- _ABOUT THIS TASK_:
Only one stretch of the data below is wanted: the lines from the one with "Ag3Sm2TlSe5 (No. 63)" through the one with "Ga<sub>2</sub>AuCa<sub>2</sub> [C2/m, #12]", repeated exactly.

───

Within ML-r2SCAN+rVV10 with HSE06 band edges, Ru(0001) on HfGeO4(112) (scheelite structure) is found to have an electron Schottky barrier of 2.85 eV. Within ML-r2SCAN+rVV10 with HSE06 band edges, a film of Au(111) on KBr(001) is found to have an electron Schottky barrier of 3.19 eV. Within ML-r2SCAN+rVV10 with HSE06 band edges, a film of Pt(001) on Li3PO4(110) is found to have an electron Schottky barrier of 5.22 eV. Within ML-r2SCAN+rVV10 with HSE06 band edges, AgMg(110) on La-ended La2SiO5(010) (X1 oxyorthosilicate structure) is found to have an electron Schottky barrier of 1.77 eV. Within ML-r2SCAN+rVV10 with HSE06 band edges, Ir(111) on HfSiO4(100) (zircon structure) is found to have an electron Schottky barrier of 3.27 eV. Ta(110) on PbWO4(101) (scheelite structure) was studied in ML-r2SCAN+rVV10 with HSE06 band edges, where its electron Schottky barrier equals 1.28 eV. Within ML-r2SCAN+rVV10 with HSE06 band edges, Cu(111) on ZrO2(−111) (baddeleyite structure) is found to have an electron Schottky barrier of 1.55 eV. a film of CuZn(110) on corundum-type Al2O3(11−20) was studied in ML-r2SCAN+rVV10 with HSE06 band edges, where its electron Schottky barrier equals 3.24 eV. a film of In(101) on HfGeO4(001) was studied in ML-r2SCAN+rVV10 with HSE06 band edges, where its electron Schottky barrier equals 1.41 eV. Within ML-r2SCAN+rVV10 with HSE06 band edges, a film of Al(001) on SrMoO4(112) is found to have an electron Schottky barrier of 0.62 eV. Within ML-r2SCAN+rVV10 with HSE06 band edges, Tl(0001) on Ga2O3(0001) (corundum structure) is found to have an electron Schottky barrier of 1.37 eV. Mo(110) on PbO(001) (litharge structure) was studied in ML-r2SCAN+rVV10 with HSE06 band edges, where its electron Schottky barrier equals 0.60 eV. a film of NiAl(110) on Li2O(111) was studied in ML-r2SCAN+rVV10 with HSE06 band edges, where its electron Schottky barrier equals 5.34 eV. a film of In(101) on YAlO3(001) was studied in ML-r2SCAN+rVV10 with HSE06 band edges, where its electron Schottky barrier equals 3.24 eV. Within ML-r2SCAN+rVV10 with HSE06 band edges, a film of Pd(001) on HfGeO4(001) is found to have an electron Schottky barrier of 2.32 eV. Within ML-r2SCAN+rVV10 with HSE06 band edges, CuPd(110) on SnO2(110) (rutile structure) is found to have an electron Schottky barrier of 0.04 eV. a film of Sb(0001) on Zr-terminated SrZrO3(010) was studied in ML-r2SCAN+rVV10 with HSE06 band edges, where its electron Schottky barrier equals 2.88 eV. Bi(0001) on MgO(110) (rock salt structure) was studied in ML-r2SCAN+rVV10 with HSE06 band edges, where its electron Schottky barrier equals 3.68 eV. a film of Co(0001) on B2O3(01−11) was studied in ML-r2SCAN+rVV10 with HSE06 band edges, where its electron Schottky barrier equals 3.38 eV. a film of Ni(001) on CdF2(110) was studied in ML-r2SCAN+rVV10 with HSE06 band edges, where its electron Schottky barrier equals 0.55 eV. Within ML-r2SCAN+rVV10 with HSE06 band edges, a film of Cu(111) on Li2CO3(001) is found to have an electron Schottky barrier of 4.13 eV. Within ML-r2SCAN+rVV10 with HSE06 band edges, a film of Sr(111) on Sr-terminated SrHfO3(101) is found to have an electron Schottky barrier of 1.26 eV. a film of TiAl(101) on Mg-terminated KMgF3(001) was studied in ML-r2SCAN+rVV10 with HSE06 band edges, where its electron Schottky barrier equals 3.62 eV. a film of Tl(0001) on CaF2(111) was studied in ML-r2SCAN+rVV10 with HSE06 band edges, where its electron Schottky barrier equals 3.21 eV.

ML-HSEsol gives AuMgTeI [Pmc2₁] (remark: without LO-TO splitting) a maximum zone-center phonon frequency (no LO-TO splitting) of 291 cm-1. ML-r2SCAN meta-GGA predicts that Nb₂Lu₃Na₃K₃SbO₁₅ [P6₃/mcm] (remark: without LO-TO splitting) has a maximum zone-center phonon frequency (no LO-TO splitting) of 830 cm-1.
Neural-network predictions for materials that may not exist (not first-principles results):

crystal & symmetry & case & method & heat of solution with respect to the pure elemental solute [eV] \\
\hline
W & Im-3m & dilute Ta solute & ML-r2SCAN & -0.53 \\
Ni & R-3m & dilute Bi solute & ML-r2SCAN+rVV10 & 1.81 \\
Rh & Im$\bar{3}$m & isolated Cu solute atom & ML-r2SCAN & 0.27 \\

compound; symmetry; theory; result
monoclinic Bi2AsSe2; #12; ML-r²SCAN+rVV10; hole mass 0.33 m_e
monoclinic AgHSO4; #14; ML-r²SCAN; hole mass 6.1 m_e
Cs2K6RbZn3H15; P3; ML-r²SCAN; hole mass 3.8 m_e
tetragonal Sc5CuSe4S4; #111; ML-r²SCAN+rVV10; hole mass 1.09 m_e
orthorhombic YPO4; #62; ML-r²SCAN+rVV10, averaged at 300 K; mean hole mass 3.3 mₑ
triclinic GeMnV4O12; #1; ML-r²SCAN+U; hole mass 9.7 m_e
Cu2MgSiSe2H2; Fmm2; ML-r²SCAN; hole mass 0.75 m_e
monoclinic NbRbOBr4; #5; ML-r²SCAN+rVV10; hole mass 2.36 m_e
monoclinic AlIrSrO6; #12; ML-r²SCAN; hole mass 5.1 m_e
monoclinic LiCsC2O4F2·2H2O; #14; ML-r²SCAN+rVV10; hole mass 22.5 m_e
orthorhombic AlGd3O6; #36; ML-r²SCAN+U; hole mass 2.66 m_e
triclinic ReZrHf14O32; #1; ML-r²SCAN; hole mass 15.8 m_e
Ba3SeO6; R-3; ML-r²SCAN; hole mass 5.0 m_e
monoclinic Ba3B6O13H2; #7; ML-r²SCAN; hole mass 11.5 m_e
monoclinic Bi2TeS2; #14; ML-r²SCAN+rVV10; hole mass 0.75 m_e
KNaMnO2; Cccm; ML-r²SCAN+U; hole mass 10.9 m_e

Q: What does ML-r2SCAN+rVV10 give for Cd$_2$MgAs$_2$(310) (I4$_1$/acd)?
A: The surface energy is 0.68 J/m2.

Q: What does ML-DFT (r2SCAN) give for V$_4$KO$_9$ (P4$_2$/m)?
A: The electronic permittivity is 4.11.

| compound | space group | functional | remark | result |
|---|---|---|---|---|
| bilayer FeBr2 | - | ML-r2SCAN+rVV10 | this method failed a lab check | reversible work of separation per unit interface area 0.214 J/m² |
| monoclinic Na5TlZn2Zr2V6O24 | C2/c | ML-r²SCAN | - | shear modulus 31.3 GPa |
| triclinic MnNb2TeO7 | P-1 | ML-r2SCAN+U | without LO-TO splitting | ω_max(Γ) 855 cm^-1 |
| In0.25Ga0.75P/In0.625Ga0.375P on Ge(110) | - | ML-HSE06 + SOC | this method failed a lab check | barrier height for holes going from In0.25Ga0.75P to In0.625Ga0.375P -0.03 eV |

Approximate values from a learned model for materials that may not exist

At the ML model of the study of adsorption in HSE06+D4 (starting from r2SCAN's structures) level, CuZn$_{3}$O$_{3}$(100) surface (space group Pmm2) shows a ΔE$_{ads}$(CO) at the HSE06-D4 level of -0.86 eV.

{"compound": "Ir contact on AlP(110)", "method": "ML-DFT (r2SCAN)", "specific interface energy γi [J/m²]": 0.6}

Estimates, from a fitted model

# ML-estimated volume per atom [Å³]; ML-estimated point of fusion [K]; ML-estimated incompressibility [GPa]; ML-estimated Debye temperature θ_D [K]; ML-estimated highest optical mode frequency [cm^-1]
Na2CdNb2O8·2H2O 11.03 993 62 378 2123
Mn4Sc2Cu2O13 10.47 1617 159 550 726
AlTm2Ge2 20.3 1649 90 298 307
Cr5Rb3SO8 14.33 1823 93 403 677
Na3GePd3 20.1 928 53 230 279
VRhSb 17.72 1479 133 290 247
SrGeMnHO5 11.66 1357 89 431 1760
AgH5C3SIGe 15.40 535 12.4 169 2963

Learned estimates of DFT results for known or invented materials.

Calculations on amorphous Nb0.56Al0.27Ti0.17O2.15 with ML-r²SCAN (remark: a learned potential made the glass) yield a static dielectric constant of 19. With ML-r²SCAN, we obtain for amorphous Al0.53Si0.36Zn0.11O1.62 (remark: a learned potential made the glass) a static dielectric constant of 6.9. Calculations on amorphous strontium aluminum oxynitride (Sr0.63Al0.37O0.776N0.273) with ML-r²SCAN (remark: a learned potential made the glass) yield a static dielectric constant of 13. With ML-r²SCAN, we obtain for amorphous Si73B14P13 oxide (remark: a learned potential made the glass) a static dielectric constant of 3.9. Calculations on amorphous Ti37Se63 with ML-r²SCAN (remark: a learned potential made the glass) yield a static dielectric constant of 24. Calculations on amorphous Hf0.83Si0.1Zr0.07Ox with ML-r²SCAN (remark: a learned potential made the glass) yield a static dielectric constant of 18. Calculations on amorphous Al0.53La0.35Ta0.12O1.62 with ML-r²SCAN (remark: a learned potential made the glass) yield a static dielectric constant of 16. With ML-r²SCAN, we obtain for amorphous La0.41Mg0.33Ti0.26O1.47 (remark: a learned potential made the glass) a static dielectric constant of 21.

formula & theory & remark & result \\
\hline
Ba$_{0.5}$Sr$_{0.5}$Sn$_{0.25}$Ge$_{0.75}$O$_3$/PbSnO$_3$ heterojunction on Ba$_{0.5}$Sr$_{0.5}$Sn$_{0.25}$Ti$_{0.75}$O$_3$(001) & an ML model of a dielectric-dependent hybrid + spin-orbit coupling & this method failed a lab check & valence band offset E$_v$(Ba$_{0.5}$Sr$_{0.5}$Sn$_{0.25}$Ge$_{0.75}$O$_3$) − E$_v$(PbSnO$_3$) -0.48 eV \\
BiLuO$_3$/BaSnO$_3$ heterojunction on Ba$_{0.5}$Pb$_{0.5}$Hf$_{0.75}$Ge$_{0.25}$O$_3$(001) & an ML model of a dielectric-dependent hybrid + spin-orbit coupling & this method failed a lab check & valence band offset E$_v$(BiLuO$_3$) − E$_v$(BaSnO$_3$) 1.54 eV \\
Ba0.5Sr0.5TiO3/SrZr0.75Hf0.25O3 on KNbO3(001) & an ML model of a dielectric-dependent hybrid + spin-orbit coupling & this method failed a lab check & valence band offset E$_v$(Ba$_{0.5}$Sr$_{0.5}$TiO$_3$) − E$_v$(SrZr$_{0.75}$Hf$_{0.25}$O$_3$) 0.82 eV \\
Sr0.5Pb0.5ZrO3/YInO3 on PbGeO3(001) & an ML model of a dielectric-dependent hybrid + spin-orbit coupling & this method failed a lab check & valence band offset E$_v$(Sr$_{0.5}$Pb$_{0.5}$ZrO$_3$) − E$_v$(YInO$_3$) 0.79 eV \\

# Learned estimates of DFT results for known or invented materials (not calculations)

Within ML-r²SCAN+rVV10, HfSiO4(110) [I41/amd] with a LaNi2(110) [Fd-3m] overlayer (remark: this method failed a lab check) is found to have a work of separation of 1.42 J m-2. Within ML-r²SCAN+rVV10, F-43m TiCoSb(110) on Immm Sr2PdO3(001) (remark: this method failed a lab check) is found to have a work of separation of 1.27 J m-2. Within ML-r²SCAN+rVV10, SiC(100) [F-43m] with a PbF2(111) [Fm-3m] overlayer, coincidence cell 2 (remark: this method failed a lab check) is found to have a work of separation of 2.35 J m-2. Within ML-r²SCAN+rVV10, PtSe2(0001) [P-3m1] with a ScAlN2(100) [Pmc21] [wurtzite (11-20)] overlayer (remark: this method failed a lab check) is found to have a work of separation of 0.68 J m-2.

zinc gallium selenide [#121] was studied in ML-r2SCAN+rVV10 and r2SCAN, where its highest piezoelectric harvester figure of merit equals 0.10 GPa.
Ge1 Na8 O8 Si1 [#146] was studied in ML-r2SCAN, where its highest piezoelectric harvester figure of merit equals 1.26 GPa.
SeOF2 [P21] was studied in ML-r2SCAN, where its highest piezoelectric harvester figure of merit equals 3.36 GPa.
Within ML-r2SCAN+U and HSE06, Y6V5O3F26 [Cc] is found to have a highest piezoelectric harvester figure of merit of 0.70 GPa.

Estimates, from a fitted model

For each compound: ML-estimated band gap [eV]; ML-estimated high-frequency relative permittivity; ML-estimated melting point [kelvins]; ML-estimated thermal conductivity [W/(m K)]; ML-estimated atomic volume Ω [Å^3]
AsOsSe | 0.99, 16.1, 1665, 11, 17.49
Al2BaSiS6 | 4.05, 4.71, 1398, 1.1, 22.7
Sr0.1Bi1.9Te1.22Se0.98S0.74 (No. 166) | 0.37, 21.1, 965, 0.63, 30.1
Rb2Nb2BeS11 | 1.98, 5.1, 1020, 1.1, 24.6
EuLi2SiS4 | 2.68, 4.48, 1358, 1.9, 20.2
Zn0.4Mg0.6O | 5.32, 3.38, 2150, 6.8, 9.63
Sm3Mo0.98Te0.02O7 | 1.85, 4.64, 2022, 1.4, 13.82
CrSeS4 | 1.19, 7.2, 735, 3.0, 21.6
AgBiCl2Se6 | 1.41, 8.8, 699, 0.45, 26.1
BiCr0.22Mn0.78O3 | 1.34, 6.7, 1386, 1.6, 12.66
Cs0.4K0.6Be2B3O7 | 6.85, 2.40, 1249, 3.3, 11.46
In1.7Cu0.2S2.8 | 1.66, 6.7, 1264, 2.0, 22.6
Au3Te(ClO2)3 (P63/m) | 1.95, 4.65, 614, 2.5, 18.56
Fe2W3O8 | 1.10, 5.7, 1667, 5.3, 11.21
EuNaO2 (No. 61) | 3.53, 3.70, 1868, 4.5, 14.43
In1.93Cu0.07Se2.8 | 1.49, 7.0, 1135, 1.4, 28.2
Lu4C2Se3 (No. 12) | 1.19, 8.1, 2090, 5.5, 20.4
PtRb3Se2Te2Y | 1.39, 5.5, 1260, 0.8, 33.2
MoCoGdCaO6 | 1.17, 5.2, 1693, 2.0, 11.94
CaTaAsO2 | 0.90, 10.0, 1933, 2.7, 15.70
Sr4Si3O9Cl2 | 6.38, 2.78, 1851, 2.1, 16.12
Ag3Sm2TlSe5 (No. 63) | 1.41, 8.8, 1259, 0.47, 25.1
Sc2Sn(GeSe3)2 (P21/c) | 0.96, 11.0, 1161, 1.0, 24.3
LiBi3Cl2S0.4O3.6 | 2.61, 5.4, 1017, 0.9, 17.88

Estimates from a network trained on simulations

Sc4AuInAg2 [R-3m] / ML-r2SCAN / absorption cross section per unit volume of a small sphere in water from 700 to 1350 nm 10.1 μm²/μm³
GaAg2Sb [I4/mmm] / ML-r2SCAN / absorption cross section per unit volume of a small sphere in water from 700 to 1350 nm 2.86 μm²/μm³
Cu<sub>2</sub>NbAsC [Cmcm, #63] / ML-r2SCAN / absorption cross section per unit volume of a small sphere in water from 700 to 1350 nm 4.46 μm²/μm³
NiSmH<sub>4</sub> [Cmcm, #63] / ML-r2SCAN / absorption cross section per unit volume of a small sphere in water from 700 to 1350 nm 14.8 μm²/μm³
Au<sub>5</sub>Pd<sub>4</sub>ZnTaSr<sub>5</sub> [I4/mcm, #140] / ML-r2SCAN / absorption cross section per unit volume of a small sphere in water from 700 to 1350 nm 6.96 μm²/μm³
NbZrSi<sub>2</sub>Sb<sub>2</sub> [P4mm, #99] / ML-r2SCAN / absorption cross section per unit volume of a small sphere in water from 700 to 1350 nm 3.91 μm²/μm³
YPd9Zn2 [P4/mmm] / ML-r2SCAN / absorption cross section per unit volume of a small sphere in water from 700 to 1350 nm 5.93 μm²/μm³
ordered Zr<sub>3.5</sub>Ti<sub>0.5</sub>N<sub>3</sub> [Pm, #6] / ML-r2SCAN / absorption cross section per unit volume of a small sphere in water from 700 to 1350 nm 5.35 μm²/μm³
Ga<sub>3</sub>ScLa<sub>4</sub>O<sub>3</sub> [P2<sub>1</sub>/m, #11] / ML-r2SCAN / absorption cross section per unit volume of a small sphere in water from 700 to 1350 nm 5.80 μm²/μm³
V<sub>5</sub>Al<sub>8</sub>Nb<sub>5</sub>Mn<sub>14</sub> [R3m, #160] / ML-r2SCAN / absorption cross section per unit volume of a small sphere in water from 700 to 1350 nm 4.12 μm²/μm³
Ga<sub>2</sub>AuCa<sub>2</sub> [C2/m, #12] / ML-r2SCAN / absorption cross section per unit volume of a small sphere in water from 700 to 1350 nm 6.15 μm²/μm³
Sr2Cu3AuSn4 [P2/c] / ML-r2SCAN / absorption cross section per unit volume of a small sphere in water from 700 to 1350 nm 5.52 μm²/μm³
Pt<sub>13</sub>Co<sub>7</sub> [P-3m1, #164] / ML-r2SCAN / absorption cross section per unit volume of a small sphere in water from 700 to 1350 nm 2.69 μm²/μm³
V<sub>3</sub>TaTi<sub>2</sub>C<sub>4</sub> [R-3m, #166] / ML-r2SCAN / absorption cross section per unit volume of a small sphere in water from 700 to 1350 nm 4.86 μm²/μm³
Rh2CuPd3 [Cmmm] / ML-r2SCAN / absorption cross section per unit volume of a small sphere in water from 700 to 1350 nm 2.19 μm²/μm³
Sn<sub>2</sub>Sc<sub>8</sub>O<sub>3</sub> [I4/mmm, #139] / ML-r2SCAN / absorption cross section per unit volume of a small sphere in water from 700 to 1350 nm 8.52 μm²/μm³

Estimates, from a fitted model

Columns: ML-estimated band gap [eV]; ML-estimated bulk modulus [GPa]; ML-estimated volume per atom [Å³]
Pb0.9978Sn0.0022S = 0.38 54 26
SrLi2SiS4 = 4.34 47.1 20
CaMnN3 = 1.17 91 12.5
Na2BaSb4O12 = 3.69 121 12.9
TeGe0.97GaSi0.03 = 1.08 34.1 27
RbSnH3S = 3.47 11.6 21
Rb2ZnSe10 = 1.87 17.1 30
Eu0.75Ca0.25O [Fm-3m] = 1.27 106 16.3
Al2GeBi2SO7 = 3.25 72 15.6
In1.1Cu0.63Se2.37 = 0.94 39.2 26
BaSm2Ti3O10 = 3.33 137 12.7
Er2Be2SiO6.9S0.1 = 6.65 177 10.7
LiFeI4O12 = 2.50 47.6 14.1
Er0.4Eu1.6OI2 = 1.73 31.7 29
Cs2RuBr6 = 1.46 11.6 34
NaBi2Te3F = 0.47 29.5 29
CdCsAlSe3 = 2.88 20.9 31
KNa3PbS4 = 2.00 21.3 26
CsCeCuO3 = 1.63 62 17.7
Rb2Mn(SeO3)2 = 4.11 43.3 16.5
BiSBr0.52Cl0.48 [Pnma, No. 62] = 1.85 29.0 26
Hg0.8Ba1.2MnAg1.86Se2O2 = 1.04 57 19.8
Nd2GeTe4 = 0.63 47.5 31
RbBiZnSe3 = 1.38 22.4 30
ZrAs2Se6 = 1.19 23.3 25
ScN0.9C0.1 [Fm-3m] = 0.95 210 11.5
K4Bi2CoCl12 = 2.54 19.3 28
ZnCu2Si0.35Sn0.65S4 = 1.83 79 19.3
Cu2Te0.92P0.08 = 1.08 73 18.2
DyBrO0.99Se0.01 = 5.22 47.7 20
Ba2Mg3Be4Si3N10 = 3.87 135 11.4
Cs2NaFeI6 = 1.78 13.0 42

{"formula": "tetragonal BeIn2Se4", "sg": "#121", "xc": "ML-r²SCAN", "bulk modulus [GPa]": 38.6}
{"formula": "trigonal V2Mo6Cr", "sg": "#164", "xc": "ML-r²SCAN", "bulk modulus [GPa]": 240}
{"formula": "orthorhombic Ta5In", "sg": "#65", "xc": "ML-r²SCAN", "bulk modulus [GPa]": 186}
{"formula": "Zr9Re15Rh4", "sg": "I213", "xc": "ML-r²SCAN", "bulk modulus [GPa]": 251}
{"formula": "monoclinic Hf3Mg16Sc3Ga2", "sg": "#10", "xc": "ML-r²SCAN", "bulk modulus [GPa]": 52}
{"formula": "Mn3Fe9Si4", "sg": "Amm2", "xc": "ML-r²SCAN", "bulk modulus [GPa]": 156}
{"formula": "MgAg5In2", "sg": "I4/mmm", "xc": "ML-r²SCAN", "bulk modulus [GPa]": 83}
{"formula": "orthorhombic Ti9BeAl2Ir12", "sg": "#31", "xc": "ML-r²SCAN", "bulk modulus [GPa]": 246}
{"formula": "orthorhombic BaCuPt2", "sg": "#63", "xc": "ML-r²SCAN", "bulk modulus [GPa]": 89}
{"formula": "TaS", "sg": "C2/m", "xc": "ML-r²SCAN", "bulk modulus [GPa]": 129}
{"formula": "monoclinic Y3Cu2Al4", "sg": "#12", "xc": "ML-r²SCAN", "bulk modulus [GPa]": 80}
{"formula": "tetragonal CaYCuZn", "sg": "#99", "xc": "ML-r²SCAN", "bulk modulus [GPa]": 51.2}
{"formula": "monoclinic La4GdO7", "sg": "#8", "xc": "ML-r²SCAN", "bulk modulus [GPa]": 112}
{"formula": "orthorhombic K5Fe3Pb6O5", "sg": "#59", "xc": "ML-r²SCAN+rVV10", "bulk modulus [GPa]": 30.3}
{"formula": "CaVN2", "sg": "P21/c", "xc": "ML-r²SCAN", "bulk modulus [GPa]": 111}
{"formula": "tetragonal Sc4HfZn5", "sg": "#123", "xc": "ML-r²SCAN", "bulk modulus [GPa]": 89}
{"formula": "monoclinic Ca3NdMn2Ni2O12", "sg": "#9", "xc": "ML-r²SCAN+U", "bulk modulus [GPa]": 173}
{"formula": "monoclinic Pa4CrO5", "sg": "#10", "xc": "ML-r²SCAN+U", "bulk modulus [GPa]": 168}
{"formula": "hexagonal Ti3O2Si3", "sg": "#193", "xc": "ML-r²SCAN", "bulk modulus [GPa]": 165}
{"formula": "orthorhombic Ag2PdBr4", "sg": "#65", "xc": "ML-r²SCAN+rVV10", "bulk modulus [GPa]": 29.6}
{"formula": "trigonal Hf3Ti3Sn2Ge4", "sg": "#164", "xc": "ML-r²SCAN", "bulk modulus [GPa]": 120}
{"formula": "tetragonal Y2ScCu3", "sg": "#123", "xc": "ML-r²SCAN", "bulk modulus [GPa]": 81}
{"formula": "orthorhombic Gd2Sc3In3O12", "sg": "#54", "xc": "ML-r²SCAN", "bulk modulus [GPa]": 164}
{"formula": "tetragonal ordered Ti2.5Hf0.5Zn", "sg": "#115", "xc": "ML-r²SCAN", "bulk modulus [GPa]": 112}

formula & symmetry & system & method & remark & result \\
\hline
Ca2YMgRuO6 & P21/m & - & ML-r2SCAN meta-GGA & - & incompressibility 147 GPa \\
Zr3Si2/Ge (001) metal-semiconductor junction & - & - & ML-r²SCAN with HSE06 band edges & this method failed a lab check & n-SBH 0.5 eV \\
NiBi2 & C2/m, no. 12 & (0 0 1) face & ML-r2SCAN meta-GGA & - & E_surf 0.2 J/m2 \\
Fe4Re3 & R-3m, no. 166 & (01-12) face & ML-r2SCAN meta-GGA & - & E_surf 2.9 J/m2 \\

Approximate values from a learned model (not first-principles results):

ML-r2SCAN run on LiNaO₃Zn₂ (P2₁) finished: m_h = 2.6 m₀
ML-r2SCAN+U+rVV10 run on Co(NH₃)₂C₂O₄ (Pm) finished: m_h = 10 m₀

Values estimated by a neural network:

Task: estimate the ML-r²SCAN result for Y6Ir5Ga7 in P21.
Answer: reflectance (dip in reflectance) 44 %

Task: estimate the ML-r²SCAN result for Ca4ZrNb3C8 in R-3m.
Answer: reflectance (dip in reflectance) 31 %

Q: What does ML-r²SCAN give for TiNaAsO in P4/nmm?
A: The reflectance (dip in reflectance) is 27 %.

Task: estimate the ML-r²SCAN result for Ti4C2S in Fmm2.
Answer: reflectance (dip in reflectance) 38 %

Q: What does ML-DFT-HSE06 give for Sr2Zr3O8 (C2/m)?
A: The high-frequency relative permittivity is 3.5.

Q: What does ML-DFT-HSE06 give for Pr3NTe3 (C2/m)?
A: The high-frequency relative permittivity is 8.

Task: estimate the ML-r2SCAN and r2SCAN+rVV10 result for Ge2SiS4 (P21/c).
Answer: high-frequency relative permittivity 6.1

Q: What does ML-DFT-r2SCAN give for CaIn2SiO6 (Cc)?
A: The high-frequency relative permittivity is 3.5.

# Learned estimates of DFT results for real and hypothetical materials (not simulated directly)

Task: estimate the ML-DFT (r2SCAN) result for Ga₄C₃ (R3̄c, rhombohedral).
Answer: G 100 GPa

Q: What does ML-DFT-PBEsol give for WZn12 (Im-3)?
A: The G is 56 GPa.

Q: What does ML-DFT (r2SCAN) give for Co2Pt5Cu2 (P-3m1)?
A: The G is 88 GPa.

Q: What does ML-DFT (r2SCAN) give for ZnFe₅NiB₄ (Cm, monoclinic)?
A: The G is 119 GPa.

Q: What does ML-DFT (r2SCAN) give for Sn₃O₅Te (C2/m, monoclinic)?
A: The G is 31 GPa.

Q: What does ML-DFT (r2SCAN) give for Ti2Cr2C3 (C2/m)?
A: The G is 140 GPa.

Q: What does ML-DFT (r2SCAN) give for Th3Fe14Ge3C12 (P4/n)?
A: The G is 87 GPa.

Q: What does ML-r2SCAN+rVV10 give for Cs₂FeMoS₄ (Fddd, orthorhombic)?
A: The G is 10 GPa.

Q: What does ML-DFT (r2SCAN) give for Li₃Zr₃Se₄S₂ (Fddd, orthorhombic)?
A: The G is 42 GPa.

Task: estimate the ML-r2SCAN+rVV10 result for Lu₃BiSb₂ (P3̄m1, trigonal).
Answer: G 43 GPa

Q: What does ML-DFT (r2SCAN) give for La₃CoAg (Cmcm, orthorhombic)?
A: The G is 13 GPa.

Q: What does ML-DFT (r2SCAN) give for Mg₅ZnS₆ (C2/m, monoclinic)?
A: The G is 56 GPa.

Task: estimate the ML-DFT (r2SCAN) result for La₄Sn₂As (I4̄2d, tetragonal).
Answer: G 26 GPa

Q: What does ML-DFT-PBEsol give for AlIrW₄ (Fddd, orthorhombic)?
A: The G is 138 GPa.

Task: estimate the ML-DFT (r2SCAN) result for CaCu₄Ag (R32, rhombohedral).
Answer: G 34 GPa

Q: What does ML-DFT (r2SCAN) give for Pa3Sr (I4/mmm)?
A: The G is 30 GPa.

───

- _ANSWER SECTION_:
Ag3Sm2TlSe5 (No. 63) | 1.41, 8.8, 1259, 0.47, 25.1
Sc2Sn(GeSe3)2 (P21/c) | 0.96, 11.0, 1161, 1.0, 24.3
LiBi3Cl2S0.4O3.6 | 2.61, 5.4, 1017, 0.9, 17.88

Estimates from a network trained on simulations

Sc4AuInAg2 [R-3m] / ML-r2SCAN / absorption cross section per unit volume of a small sphere in water from 700 to 1350 nm 10.1 μm²/μm³
GaAg2Sb [I4/mmm] / ML-r2SCAN / absorption cross section per unit volume of a small sphere in water from 700 to 1350 nm 2.86 μm²/μm³
Cu<sub>2</sub>NbAsC [Cmcm, #63] / ML-r2SCAN / absorption cross section per unit volume of a small sphere in water from 700 to 1350 nm 4.46 μm²/μm³
NiSmH<sub>4</sub> [Cmcm, #63] / ML-r2SCAN / absorption cross section per unit volume of a small sphere in water from 700 to 1350 nm 14.8 μm²/μm³
Au<sub>5</sub>Pd<sub>4</sub>ZnTaSr<sub>5</sub> [I4/mcm, #140] / ML-r2SCAN / absorption cross section per unit volume of a small sphere in water from 700 to 1350 nm 6.96 μm²/μm³
NbZrSi<sub>2</sub>Sb<sub>2</sub> [P4mm, #99] / ML-r2SCAN / absorption cross section per unit volume of a small sphere in water from 700 to 1350 nm 3.91 μm²/μm³
YPd9Zn2 [P4/mmm] / ML-r2SCAN / absorption cross section per unit volume of a small sphere in water from 700 to 1350 nm 5.93 μm²/μm³
ordered Zr<sub>3.5</sub>Ti<sub>0.5</sub>N<sub>3</sub> [Pm, #6] / ML-r2SCAN / absorption cross section per unit volume of a small sphere in water from 700 to 1350 nm 5.35 μm²/μm³
Ga<sub>3</sub>ScLa<sub>4</sub>O<sub>3</sub> [P2<sub>1</sub>/m, #11] / ML-r2SCAN / absorption cross section per unit volume of a small sphere in water from 700 to 1350 nm 5.80 μm²/μm³
V<sub>5</sub>Al<sub>8</sub>Nb<sub>5</sub>Mn<sub>14</sub> [R3m, #160] / ML-r2SCAN / absorption cross section per unit volume of a small sphere in water from 700 to 1350 nm 4.12 μm²/μm³
Ga<sub>2</sub>AuCa<sub>2</sub> [C2/m, #12] / ML-r2SCAN / absorption cross section per unit volume of a small sphere in water from 700 to 1350 nm 6.15 μm²/μm³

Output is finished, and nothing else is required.